- WHAT TO DO:
Your task is to copy the lines of the data below from the line holding "O -5.915 1.396 16.736" through the line holding "O -1.479 0.898 19.03", inclusive, exactly and with nothing added.

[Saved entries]
------------------------------

Ti -1.482 2.211 8.492
O -11.827 3.413 9.274
O -8.87 3.413 9.274
O -5.912 3.413 9.274
O -2.955 3.413 9.274
O -10.35 1.005 9.86
O -7.393 1.005 9.86
O -4.435 1.005 9.86
O -1.478 1.005 9.86
Ti -8.882 4.555 10.734
Ti -5.925 4.555 10.734
Ti -2.967 4.555 10.734
Ti -0.01 4.555 10.734
O -10.352 3.74 11.628
O -7.394 3.74 11.628
O -4.437 3.74 11.628
O -1.479 3.74 11.628
O -8.872 1.45 12.142
O -5.914 1.45 12.142
O -2.957 1.45 12.142
O 0 1.45 12.142
Ti -10.351 2.294 13.047
Ti -7.394 2.294 13.047
Ti -4.436 2.294 13.047
Ti -1.479 2.294 13.047
O -8.872 3.192 13.945
O -5.915 3.192 13.945
O -2.957 3.192 13.945
O 0 3.192 13.945
O -10.351 0.898 14.443
O -7.394 0.898 14.443
O -4.436 0.898 14.443
O -1.479 0.898 14.443
Ti -8.872 0 15.341
Ti -5.915 0 15.341
Ti -2.957 0 15.341
Ti 0 0 15.341
O -10.351 3.689 16.239
O -7.394 3.689 16.239
O -4.436 3.689 16.239
O -1.479 3.689 16.239
O -8.872 1.396 16.736
O -5.915 1.396 16.736
O -2.957 1.396 16.736
O 0 1.396 16.736
Ti -10.351 2.294 17.634
Ti -7.394 2.294 17.634
Ti -4.436 2.294 17.634
Ti -1.479 2.294 17.634
O -8.872 3.192 18.532
O -5.915 3.192 18.532
O -2.957 3.192 18.532
O 0 3.192 18.532
O -10.351 0.898 19.03
O -7.394 0.898 19.03
O -4.436 0.898 19.03
O -1.479 0.898 19.03
Ti -8.872 0 19.928
Ti -5.915 0 19.928
Ti -2.957 0 19.928
Ti 0 0 19.928
O -10.356 3.678 20.789
O -7.393 3.686 20.782
O -4.428 3.707 20.826
O -1.479 3.712 20.817
O -8.873 1.362 21.35
O -5.883 1.393 21.39
O -2.976 1.419 21.393
O -0.012 1.387 21.359
Ti -10.343 2.233 22.12
Ti -7.291 2.321 22.228
Ti -1.543 2.251 22.266
Ti -4.454 2.38 22.346
O -11.803 3.309 23.043
O -8.882 3.298 22.967
O -5.945 3.326 23.047
O -2.945 3.311 23.146
O -10.339 1.145 23.724
O -7.413 1.141 23.737
O -4.399 1.099 23.829
O -1.444 1.126 23.75
Ti -8.857 4.51 24.278
Ti -11.781 4.501 24.377
Ti -3.092 4.497 24.672
Ti -5.951 0.196 24.774
O -4.602 3.649 25.262
O -7.485 3.874 25.347
O -10.279 3.889 25.36
O -1.402 3.936 25.378
Ag -1.567 2.038 26.212
Ag -9.577 1.823 26.346
O -5.783 1.284 26.398
O -3.217 0.59 26.681
O -11.789 1.01 27.339
Ag -7.118 3.071 27.349
Si -4.573 1.024 27.457
O -8.489 0.251 28.14
Ag -1.632 4.055 28.119
O -4.108 2.248 28.434
O -10.337 2.939 28.358
O -5.2 4.522 28.528
Si -11.42 1.752 28.704
Si -9.529 4.12 29.154
Ag -7.359 1.498 29.532
O -0.807 2.425 29.539
Si -4.614 3.358 29.529
O -10.652 0.642 29.663
Ag -2.263 1.018 30.362
O -5.812 2.744 30.457
O -8.827 3.494 30.456
O -3.449 3.853 30.51
Ag -0.208 3.701 31.31
Ag -9.746 1.948 31.623
Ag -6.974 4.264 31.647
Ag -4.793 1.405 32.011
O -1.469 1.888 32.493
O -11.023 0.55 32.741
O -7.909 1.126 32.91
Ag -2.934 3.333 33.006
Si -0.432 1.25 33.533
Ag -9.508 3.891 33.812
O -4.356 0.146 33.863
O -6.223 2.892 33.895
Si -7.343 1.744 34.271
O -1.146 0.102 34.482
O -11.676 2.394 34.568
Si -5.474 4.037 34.808
O -6.594 0.6 35.191
O -8.476 2.458 35.193
Ag -3.321 1.6 35.253
Si -0.554 3.547 35.518
Ag -9.895 1.05 36.062
O -4.878 3.396 36.15
O -1.788 2.866 36.322
O -11.343 4.16 36.564
Ag -8.017 3.696 37.048
Ag -5.833 1.948 37.415
Ag -3.061 4.264 37.439
Ag -0.88 1.405 37.803
O -9.386 1.888 38.285
O -7.11 0.55 38.533
O -3.996 1.126 38.702
Ag -10.85 3.333 38.798
Si -8.348 1.25 39.325
Ag -5.595 3.891 39.604
O -0.443 0.146 39.655
O -2.309 2.892 39.687
Si -3.43 1.744 40.063
O -9.063 0.102 40.274
O -7.763 2.394 40.36
Si -1.561 4.037 40.6
O -2.68 0.6 40.983
Ag -11.238 1.6 41.045
O -4.563 2.458 40.985
Si -8.471 3.547 41.31
Ag -5.981 1.05 41.854
O -0.965 3.396 41.942
O -9.705 2.866 42.114
O -7.43 4.16 42.356
Ag -4.103 3.696 42.84
Ag -1.92 1.948 43.207
Ag -10.977 4.264 43.231
Ag -8.721 1.377 43.653
O -5.59 1.803 44.214
O -3.246 0.58 44.251
O -11.742 1.363 44.29
Ag -6.933 3.374 44.741
Si -4.425 1.243 45.161
Ag -1.688 3.963 45.222
O -10.091 3.03 45.515
O -8.252 0.235 45.726
Si -11.282 1.918 45.712
O -3.742 2.395 46.107
O -4.97 0.08 46.196
Si -9.518 4.2 46.533
O -0.655 2.579 46.584
O -10.694 0.742 46.659
Ag -6.893 1.473 46.943
Si -4.286 3.527 47.212
Ag -1.964 1.144 47.465
O -3.039 4.069 48.044
O -5.453 2.844 48.086
O -9.382 3.704 48.057
Ag -0.038 3.911 48.348
Ag -7.35 3.61 48.458

The strained slab of P212121 Ag2SiO3(011) alone (32 Ag, 48 O and 16 Si atoms), relaxed in r2SCAN+rVV10:
96
Lattice="0 4.5875 0 -11.8296 0 0 0 0 35.84" pbc="T T F"
Ag -1.556 1.303 6.893
Ag -8.904 1.641 7.003
O -3.466 0.564 7.273
O -11.352 1.393 7.309
O -5.878 1.783 7.296
Ag -6.954 3.45 7.869
Si -4.636 1.247 8.14
Ag -2.042 3.761 8.413
O -10.071 3.045 8.695
O -8.264 0.293 8.766
Si -11.233 1.903 8.829
O -5.188 0.121 9.242
O -3.965 2.394 9.157
O -0.681 2.523 9.623
Si -9.464 4.214 9.639
O -10.649 0.744 9.852
Ag -7.267 1.698 10.126
Si -4.518 3.552 10.192
Ag -1.995 1.079 10.616
O -5.7 2.891 11.094
O -8.996 3.646 11.055
O -3.348 4.106 11.139
Ag -0.218 3.657 11.705
Ag -9.778 1.961 12.114
Ag -7.005 4.277 12.138
Ag -4.825 1.418 12.501
O -1.501 1.901 12.983
O -11.055 0.563 13.232
O -7.94 1.139 13.401
Ag -2.965 3.346 13.496
Si -0.463 1.262 14.023
Ag -9.54 3.904 14.303
O -4.387 0.159 14.354
O -6.254 2.905 14.385
Si -7.374 1.756 14.761
O -1.178 0.115 14.973
O -11.707 2.407 15.059
Si -5.505 4.05 15.298
O -6.625 0.612 15.682
Ag -3.353 1.613 15.744
O -8.507 2.471 15.684
Si -0.586 3.56 16.008
Ag -9.926 1.062 16.553
O -4.91 3.408 16.64
O -1.82 2.879 16.812
O -11.374 4.173 17.055
Ag -8.048 3.708 17.538
Ag -5.865 1.961 17.906
Ag -3.092 4.277 17.93
Ag -0.911 1.418 18.293
O -9.417 1.901 18.775
O -7.142 0.563 19.024
O -4.027 1.139 19.193
Ag -10.882 3.346 19.289
Si -8.38 1.262 19.815
O -0.474 0.159 20.146
Ag -5.626 3.904 20.095
O -2.341 2.905 20.177
Si -3.461 1.756 20.553
O -9.094 0.115 20.765
O -7.794 2.407 20.851
Si -1.592 4.05 21.09
O -2.712 0.612 21.474
Ag -11.269 1.613 21.536
O -4.594 2.471 21.476
Si -8.502 3.56 21.8
Ag -6.013 1.062 22.345
O -0.997 3.408 22.432
O -9.736 2.879 22.605
O -7.461 4.173 22.847
Ag -4.135 3.708 23.33
Ag -1.951 1.961 23.698
Ag -11.009 4.277 23.722
Ag -8.752 1.389 24.144
O -3.278 0.593 24.742
O -5.622 1.815 24.704
O -11.773 1.376 24.78
Ag -6.964 3.387 25.231
Si -4.456 1.256 25.651
Ag -1.72 3.976 25.713
O -10.123 3.043 26.006
O -8.284 0.247 26.217
Si -11.313 1.931 26.202
O -3.774 2.408 26.598
O -5.001 0.093 26.686
Si -9.55 4.213 27.023
O -10.725 0.754 27.15
O -0.687 2.592 27.075
Ag -6.925 1.486 27.433
Si -4.318 3.54 27.703
Ag -1.995 1.157 27.955
O -9.413 3.717 28.547
O -3.07 4.082 28.534
O -5.484 2.857 28.577
Ag -0.07 3.924 28.838
Ag -7.382 3.623 28.948

The interface (32 Ag, 112 O, 16 Si and 32 Ti atoms), relaxed in r2SCAN+rVV10:
192
Lattice="0 4.5875 0 -11.8296 0 0 0 0 56" pbc="T T F"
O -8.874 1.715 7.294
O -5.917 1.715 7.294
O -2.959 1.715 7.294
O -0.002 1.715 7.294
Ti -10.354 2.211 8.269
Ti -7.397 2.211 8.269
Ti -4.44 2.211 8.269
Ti -1.482 2.211 8.269
O -11.827 3.413 9.05
O -8.87 3.413 9.05
O -5.912 3.413 9.05
O -2.955 3.413 9.05
O -10.35 1.005 9.637
O -7.393 1.005 9.637
O -4.435 1.005 9.637
O -1.478 1.005 9.637
Ti -8.882 4.555 10.51
Ti -5.925 4.555 10.51
Ti -2.967 4.555 10.51
Ti -0.01 4.555 10.51
O -10.352 3.74 11.405
O -7.394 3.74 11.405
O -4.437 3.74 11.405
O -1.479 3.74 11.405
O -8.872 1.45 11.919
O -5.914 1.45 11.919
O -2.957 1.45 11.919
O 0 1.45 11.919
Ti -10.351 2.294 12.824
Ti -7.394 2.294 12.824
Ti -4.436 2.294 12.824
Ti -1.479 2.294 12.824
O -8.872 3.192 13.722
O -5.915 3.192 13.722
O -2.957 3.192 13.722
O 0 3.192 13.722
O -10.351 0.898 14.22
O -7.394 0.898 14.22
O -4.436 0.898 14.22
O -1.479 0.898 14.22
Ti -8.872 0 15.118
Ti -5.915 0 15.118
Ti -2.957 0 15.118
Ti 0 0 15.118
O -10.351 3.689 16.015
O -7.394 3.689 16.015
O -4.436 3.689 16.015
O -1.479 3.689 16.015
O -8.872 1.396 16.513
O -5.915 1.396 16.513
O -2.957 1.396 16.513
O 0 1.396 16.513
Ti -10.351 2.294 17.411
Ti -7.394 2.294 17.411
Ti -4.436 2.294 17.411
Ti -1.479 2.294 17.411
O -8.872 3.192 18.309
O -5.915 3.192 18.309
O -2.957 3.192 18.309
O 0 3.192 18.309
O -10.351 0.898 18.807
O -7.394 0.898 18.807
O -4.436 0.898 18.807
O -1.479 0.898 18.807
Ti -8.872 0 19.705
Ti -5.915 0 19.705
Ti -2.957 0 19.705
Ti 0 0 19.705
O -10.351 3.689 20.568
O -7.387 3.708 20.601
O -4.437 3.7 20.593
O -1.481 3.684 20.561
O -11.815 1.369 21.12
O -2.98 1.38 21.131
O -8.845 1.396 21.172
O -5.928 1.41 21.175
Ti -1.472 2.226 21.877
Ti -10.248 2.321 22.005
Ti -4.521 2.271 22.033
Ti -7.41 2.381 22.154
O -8.9 3.326 22.841
O -2.922 3.305 22.799
O -0.019 3.297 22.766
O -5.902 3.304 22.91
O -10.361 1.146 23.532
O -1.47 1.148 23.45
O -7.36 1.089 23.616
O -4.403 1.121 23.555
Ti -11.793 4.526 24.057
Ti -2.953 4.517 24.104
Ti -6.035 4.517 24.505
Ti -8.899 0.163 24.57
O -7.527 3.631 25.055
O -4.359 3.813 25.104
O -10.439 3.864 25.126
O -1.422 4.059 25.189
Ag -1.126 1.911 25.935
Ag -4.07 2.01 26.07
O -8.697 1.223 26.216
O -6.1 0.644 26.392
Ag -10.131 2.809 27.06
Si -7.445 0.972 27.242
O -3.002 0.724 27.346
O -11.296 4.5 28.017
Ag -4.665 3.85 28.056
O -6.973 2.188 28.228
O -1.383 2.657 28.199
O -8.021 4.461 28.33
Si -2.47 1.498 28.647
Si -0.543 3.832 29.006
Ag -10.204 1.291 29.332
Si -7.515 3.268 29.34
O -1.645 0.373 29.522
O -3.633 2.219 29.506
Ag -5.178 0.882 30.259
O -8.708 2.639 30.262
O -11.697 3.197 30.317
O -6.336 3.709 30.338
Ag -3.119 3.548 31.2
Ag -0.873 1.781 31.5
Ag -9.93 4.097 31.524
Ag -7.749 1.238 31.887
O -4.425 1.721 32.369
O -2.15 0.383 32.618
O -10.865 0.959 32.787
Ag -5.89 3.166 32.883
Si -3.388 1.082 33.41
Ag -0.634 3.724 33.689
O -7.312 4.566 33.74
O -9.179 2.725 33.771
Si -10.299 1.577 34.148
O -2.802 2.228 34.445
O -4.102 4.523 34.359
Si -8.43 3.87 34.684
O -9.55 0.432 35.068
Ag -6.277 1.433 35.13
O -11.432 2.291 35.07
Si -3.51 3.38 35.395
Ag -1.021 0.882 35.939
O -7.835 3.228 36.026
O -4.744 2.699 36.199
O -2.469 3.993 36.441
Ag -10.973 3.529 36.924
Ag -8.789 1.781 37.292
Ag -6.017 4.097 37.316
Ag -3.836 1.238 37.679
O -0.512 1.721 38.162
O -10.066 0.383 38.41
O -6.952 0.959 38.579
Ag -1.977 3.166 38.675
Si -11.304 1.082 39.202
Ag -8.551 3.724 39.481
O -3.399 4.566 39.532
O -5.266 2.725 39.563
Si -6.386 1.577 39.94
O -10.719 2.228 40.237
O -0.189 4.523 40.151
Si -4.517 3.87 40.477
O -5.636 0.432 40.86
Ag -2.364 1.433 40.922
O -7.519 2.291 40.862
Si -11.427 3.38 41.187
Ag -8.937 0.882 41.731
O -3.921 3.228 41.819
O -0.831 2.699 41.991
O -10.386 3.993 42.233
Ag -7.059 3.529 42.716
Ag -4.876 1.781 43.084
Ag -2.103 4.097 43.108
Ag -0.011 1.318 43.547
O -8.524 1.697 44.014
O -6.205 0.399 44.199
O -3.014 0.977 44.368
Ag -9.919 3.27 44.438
Si -7.434 1.087 45.005
Ag -4.602 3.72 45.19
O -11.372 0.052 45.324
O -1.397 2.789 45.415
Si -2.511 1.617 45.767
O -6.83 2.239 46.024
O -8.103 4.537 46.013
Si -0.661 3.955 46.322
Ag -10.487 1.682 46.621
O -3.712 2.28 46.611
O -1.77 0.495 46.699
Si -7.485 3.373 47.004
Ag -4.92 0.788 47.457
O -11.811 3.316 47.626
O -8.704 2.712 47.882
O -6.4 3.96 48.062
Ag -10.152 4.364 48.543
Ag -7.62 1.058 48.691

The strained slab of P212121 Ag2SiO3(011) alone (32 Ag, 48 O and 16 Si atoms), relaxed in r2SCAN+rVV10:
96
Lattice="0 4.5875 0 -11.8296 0 0 0 0 35.84" pbc="T T F"
Ag -4.496 1.139 6.714
Ag -0.012 1.475 6.825
O -6.406 0.4 7.095
O -2.462 1.23 7.129
O -8.818 1.618 7.119
Ag -9.893 3.285 7.693
Si -7.576 1.083 7.962
Ag -4.981 3.597 8.235
O -1.178 2.878 8.518
O -11.204 0.129 8.59
Si -2.342 1.738 8.65
O -6.904 2.229 8.978
O -8.127 4.544 9.065
O -3.62 2.359 9.444
Si -0.575 4.049 9.462
O -1.762 0.577 9.672
Ag -10.206 1.533 9.949
Si -7.456 3.388 10.014
Ag -4.934 0.915 10.437
O -8.638 2.725 10.916
O -0.107 3.484 10.88
O -6.286 3.942 10.961
Ag -3.157 3.492 11.526
Ag -0.886 1.795 11.935
Ag -9.943 4.111 11.959
Ag -7.762 1.252 12.322
O -4.438 1.735 12.805
O -2.163 0.397 13.053
O -10.878 0.973 13.222
Ag -5.903 3.18 13.318
Si -3.401 1.097 13.845
Ag -0.647 3.738 14.124
O -9.192 2.739 14.206
O -7.325 4.581 14.175
Si -10.312 1.591 14.583
O -4.115 4.537 14.794
O -2.815 2.242 14.88
Si -8.443 3.885 15.12
O -9.563 0.447 15.503
O -11.445 2.305 15.505
Ag -6.29 1.448 15.565
Si -3.523 3.394 15.83
Ag -1.034 0.897 16.374
O -7.848 3.243 16.462
O -4.757 2.714 16.634
O -2.482 4.007 16.876
Ag -10.986 3.543 17.36
Ag -8.802 1.795 17.727
Ag -6.03 4.111 17.751
Ag -3.849 1.252 18.115
O -0.525 1.735 18.597
O -10.079 0.397 18.845
O -6.965 0.973 19.014
Ag -1.99 3.18 19.11
Si -11.317 1.097 19.637
Ag -8.564 3.738 19.916
O -5.278 2.739 19.999
O -3.412 4.581 19.967
Si -6.399 1.591 20.375
O -0.202 4.537 20.586
O -10.732 2.242 20.672
Si -4.53 3.885 20.912
O -5.649 0.447 21.296
O -7.532 2.305 21.297
Ag -2.377 1.448 21.357
Si -11.44 3.394 21.622
Ag -8.95 0.897 22.166
O -3.934 3.243 22.254
O -0.844 2.714 22.426
O -10.399 4.007 22.668
Ag -7.072 3.543 23.152
Ag -4.889 1.795 23.519
Ag -2.116 4.111 23.543
Ag -0.024 1.333 23.982
O -8.537 1.711 24.449
O -6.218 0.413 24.634
O -3.027 0.992 24.803
Ag -9.932 3.284 24.873
Si -7.447 1.101 25.44
Ag -4.615 3.734 25.625
O -11.385 0.067 25.759
O -1.41 2.803 25.85
Si -2.524 1.631 26.202
O -8.116 4.551 26.448
O -6.843 2.253 26.459
Si -0.674 3.969 26.757
O -3.725 2.295 27.046
O -1.783 0.509 27.134
Ag -10.5 1.696 27.056
Si -7.498 3.387 27.439
Ag -4.933 0.803 27.892
O -11.824 3.331 28.061
O -8.717 2.726 28.317
O -6.413 3.974 28.497
Ag -10.165 4.378 28.978
Ag -7.633 1.072 29.127

The interface (32 Ag, 112 O, 16 Si and 32 Ti atoms), relaxed in r2SCAN+rVV10:
192
Lattice="0 4.5875 0 -11.8296 0 0 0 0 56" pbc="T T F"
O -8.874 1.715 6.937
O -5.917 1.715 6.937
O -2.959 1.715 6.937
O -0.002 1.715 6.937
Ti -10.354 2.211 7.912
Ti -7.397 2.211 7.912
Ti -4.44 2.211 7.912
Ti -1.482 2.211 7.912
O -11.827 3.413 8.694
O -8.87 3.413 8.694
O -5.912 3.413 8.694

------------------------------

- TASK ANSWER:
O -5.915 1.396 16.736
O -2.957 1.396 16.736
O 0 1.396 16.736
Ti -10.351 2.294 17.634
Ti -7.394 2.294 17.634
Ti -4.436 2.294 17.634
Ti -1.479 2.294 17.634
O -8.872 3.192 18.532
O -5.915 3.192 18.532
O -2.957 3.192 18.532
O 0 3.192 18.532
O -10.351 0.898 19.03
O -7.394 0.898 19.03
O -4.436 0.898 19.03
O -1.479 0.898 19.03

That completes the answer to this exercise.